Task statement —
Copy out the lines of the records below, and only those lines, from the one with "ZrVBr6 [#162], at" through the one with "CoCd2O3 [#9] |", exactly as they appear.

Start of Block

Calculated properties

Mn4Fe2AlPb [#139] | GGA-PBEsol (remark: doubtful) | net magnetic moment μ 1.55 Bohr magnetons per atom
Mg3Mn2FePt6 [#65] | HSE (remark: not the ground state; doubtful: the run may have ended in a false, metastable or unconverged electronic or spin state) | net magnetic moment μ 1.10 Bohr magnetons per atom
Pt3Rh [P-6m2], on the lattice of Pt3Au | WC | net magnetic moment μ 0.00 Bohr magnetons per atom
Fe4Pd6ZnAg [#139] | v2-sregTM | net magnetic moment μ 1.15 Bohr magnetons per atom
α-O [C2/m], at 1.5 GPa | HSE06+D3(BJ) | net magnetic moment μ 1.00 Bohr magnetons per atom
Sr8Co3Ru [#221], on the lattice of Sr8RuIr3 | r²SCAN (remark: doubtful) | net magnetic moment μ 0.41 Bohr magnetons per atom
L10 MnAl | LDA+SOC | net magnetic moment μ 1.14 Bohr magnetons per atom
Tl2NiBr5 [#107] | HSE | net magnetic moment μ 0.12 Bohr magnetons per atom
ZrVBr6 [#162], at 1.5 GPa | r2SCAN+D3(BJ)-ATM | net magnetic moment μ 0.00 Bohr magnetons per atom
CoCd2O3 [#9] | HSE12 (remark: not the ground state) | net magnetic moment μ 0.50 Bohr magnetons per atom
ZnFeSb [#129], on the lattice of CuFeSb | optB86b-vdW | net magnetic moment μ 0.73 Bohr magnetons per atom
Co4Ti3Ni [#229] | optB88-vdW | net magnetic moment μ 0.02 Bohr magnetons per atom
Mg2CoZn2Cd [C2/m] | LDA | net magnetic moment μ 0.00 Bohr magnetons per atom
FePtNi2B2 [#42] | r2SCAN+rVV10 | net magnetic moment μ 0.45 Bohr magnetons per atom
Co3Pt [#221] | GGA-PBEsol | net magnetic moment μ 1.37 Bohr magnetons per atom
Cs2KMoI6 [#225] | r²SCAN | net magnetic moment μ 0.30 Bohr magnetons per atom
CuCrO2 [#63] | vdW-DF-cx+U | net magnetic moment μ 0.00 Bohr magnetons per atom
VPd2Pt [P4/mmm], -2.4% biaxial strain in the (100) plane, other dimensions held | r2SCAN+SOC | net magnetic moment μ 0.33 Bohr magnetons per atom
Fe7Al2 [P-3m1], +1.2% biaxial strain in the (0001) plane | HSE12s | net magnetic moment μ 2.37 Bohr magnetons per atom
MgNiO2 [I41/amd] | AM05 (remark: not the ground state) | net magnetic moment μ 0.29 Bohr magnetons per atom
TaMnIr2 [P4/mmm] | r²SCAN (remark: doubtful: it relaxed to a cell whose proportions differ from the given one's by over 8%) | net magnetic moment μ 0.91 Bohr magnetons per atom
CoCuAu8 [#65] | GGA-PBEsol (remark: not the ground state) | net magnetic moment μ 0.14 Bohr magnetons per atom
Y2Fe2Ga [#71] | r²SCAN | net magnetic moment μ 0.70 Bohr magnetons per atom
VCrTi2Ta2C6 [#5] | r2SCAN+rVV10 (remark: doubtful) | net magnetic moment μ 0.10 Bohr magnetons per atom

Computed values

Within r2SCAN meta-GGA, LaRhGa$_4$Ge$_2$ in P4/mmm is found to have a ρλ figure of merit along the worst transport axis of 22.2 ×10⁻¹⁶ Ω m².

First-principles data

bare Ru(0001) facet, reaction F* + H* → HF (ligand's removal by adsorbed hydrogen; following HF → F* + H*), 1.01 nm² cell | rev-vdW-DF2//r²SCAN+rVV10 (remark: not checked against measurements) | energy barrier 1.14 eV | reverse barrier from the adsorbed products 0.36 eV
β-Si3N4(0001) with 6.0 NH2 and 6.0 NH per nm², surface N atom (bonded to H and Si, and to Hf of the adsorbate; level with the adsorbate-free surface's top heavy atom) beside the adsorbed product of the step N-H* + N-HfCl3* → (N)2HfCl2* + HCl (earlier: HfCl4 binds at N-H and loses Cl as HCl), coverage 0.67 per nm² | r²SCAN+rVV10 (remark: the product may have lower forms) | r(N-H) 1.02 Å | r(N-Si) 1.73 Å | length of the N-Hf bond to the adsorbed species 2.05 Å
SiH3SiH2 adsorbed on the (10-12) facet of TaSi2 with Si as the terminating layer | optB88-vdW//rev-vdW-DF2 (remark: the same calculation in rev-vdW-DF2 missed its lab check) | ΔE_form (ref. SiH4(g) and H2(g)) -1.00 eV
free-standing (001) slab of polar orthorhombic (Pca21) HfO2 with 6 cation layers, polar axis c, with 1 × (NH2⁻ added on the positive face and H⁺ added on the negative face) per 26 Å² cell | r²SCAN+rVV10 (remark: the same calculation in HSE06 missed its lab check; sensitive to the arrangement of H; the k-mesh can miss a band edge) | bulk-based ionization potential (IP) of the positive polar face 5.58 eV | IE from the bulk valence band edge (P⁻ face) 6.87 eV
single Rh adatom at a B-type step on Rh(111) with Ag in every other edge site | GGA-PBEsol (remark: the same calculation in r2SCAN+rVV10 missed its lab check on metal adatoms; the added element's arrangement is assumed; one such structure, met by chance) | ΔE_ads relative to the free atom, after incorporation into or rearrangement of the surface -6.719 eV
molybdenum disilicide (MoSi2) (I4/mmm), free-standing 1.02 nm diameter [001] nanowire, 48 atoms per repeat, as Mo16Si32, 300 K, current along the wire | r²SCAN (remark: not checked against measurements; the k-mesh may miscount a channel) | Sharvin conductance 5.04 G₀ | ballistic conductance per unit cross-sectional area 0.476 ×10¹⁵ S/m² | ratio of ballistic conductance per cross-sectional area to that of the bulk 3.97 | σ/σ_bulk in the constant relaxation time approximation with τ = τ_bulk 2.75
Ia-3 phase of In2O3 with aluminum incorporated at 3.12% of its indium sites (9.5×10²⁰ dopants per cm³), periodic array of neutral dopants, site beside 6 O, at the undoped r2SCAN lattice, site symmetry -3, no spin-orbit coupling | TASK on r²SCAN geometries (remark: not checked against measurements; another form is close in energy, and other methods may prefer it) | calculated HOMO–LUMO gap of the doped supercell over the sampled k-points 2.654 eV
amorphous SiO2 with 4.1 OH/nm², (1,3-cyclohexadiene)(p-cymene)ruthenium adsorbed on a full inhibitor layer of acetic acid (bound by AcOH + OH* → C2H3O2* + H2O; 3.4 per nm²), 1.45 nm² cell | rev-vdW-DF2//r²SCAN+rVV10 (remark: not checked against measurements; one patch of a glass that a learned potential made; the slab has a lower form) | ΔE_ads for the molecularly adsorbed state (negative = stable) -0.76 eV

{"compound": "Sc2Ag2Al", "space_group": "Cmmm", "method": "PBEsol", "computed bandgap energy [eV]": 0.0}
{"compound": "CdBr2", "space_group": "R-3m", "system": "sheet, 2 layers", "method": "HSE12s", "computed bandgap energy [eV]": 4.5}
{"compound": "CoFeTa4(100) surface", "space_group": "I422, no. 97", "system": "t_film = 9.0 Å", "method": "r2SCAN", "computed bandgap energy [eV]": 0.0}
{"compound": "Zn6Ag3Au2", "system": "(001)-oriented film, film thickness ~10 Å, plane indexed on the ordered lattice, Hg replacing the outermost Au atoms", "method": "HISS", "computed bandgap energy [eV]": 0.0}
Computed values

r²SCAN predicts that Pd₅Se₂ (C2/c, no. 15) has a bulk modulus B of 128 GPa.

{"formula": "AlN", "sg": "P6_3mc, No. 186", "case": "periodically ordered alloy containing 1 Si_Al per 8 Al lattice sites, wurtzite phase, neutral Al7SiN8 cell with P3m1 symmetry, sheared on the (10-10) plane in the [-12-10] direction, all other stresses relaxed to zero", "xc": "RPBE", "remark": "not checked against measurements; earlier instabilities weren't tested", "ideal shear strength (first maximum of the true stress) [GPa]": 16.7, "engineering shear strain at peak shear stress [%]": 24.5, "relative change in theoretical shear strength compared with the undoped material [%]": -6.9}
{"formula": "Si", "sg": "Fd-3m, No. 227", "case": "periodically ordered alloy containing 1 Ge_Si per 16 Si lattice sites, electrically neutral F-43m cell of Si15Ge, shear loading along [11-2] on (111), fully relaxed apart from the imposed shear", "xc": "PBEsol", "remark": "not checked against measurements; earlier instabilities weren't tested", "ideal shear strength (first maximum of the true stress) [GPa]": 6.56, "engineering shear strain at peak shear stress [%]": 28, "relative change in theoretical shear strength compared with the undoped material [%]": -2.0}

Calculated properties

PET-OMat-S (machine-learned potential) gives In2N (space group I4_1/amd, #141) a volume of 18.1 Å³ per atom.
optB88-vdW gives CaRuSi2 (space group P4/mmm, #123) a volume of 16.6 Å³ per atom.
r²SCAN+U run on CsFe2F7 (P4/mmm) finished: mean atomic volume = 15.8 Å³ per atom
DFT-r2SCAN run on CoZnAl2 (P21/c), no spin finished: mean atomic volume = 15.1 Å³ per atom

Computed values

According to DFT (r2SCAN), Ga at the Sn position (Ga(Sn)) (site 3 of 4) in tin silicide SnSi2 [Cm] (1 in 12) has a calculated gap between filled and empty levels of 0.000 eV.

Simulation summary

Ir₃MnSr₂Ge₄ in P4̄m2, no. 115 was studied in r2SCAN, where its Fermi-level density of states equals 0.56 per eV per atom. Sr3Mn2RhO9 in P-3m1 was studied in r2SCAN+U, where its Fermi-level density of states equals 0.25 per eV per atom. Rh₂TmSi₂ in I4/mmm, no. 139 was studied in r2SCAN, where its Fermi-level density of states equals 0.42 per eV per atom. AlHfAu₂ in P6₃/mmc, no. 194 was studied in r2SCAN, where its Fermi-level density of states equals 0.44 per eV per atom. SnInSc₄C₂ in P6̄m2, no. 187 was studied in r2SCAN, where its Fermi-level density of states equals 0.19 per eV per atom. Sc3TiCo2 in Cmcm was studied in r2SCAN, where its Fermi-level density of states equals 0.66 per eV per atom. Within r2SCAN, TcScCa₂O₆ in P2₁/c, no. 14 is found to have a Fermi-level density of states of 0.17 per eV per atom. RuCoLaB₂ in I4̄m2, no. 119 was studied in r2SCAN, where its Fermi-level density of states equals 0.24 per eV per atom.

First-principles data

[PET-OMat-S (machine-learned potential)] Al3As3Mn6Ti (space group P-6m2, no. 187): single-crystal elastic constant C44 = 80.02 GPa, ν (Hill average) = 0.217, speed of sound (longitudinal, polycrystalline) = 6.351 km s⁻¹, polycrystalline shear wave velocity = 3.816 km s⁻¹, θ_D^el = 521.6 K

End of Block
Start of Block

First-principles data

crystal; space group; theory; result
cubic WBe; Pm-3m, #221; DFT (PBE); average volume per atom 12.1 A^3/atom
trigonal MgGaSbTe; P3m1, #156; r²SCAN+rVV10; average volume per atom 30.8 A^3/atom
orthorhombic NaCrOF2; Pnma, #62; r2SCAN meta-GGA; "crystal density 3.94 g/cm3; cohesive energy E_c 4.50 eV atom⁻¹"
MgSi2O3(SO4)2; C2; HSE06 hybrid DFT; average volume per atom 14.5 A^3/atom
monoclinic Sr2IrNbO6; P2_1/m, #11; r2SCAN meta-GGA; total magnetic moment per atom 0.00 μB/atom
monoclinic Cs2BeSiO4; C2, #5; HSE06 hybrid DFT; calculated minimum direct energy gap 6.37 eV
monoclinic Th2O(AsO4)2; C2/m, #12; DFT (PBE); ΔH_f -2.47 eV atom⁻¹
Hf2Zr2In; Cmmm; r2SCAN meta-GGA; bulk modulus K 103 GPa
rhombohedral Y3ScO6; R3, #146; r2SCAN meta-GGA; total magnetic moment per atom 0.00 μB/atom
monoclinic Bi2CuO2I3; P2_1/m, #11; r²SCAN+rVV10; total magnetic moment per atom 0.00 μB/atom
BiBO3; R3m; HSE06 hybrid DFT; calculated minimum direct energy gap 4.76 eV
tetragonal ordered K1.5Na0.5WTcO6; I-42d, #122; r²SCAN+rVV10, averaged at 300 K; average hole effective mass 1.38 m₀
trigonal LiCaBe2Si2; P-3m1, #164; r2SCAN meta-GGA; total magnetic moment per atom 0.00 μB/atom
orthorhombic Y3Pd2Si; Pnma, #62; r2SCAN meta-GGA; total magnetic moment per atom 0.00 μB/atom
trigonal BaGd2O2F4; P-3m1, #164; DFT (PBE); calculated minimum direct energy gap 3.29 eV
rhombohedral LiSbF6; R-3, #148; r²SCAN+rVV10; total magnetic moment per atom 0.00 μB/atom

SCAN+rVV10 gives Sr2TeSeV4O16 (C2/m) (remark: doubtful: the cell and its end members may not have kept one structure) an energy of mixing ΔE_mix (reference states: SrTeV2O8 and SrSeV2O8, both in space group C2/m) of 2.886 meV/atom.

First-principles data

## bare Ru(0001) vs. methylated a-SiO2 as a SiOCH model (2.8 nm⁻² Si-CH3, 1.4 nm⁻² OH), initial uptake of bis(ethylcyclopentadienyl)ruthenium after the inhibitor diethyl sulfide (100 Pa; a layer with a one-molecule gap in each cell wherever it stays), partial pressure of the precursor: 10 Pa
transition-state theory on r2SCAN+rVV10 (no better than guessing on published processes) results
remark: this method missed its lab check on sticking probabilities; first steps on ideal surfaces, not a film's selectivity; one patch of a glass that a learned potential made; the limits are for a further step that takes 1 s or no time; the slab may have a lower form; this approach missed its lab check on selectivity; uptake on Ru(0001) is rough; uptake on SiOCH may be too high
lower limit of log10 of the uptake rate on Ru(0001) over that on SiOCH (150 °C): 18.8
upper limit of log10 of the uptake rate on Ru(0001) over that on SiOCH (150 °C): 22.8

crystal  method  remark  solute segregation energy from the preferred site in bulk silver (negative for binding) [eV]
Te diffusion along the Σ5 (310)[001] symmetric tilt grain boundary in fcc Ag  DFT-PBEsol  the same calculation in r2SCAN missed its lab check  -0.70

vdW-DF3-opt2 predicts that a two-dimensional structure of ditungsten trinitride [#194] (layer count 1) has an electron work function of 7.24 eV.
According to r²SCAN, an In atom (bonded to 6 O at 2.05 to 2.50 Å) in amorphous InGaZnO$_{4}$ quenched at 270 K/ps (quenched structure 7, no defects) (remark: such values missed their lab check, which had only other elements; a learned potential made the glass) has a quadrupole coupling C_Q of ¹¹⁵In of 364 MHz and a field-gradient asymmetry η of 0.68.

End of Block

Solution to this task —
ZrVBr6 [#162], at 1.5 GPa | r2SCAN+D3(BJ)-ATM | net magnetic moment μ 0.00 Bohr magnetons per atom
CoCd2O3 [#9] | HSE12 (remark: not the ground state) | net magnetic moment μ 0.50 Bohr magnetons per atom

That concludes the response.